ACTION ITEM: The required output is the line containing "We ran r²SCAN on non-crystalline" through the final line of the material below, printed exactly, with no other lines.

INFORMATION SUPPLIED:
========
DFT results

We ran r²SCAN on non-crystalline Ge14Te36Se50 (at.%) (remark: a learned potential made the glass) and found that its εs is 12.2.

We ran r²SCAN on amorphous C57B35Si8 at 2.946 g/cm³ (remark: a learned potential made the glass) and found that its εs is 16.1.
========
OUTPUT FOR THIS TASK:
We ran r²SCAN on non-crystalline Ge14Te36Se50 (at.%) (remark: a learned potential made the glass) and found that its εs is 12.2.

We ran r²SCAN on amorphous C57B35Si8 at 2.946 g/cm³ (remark: a learned potential made the glass) and found that its εs is 16.1.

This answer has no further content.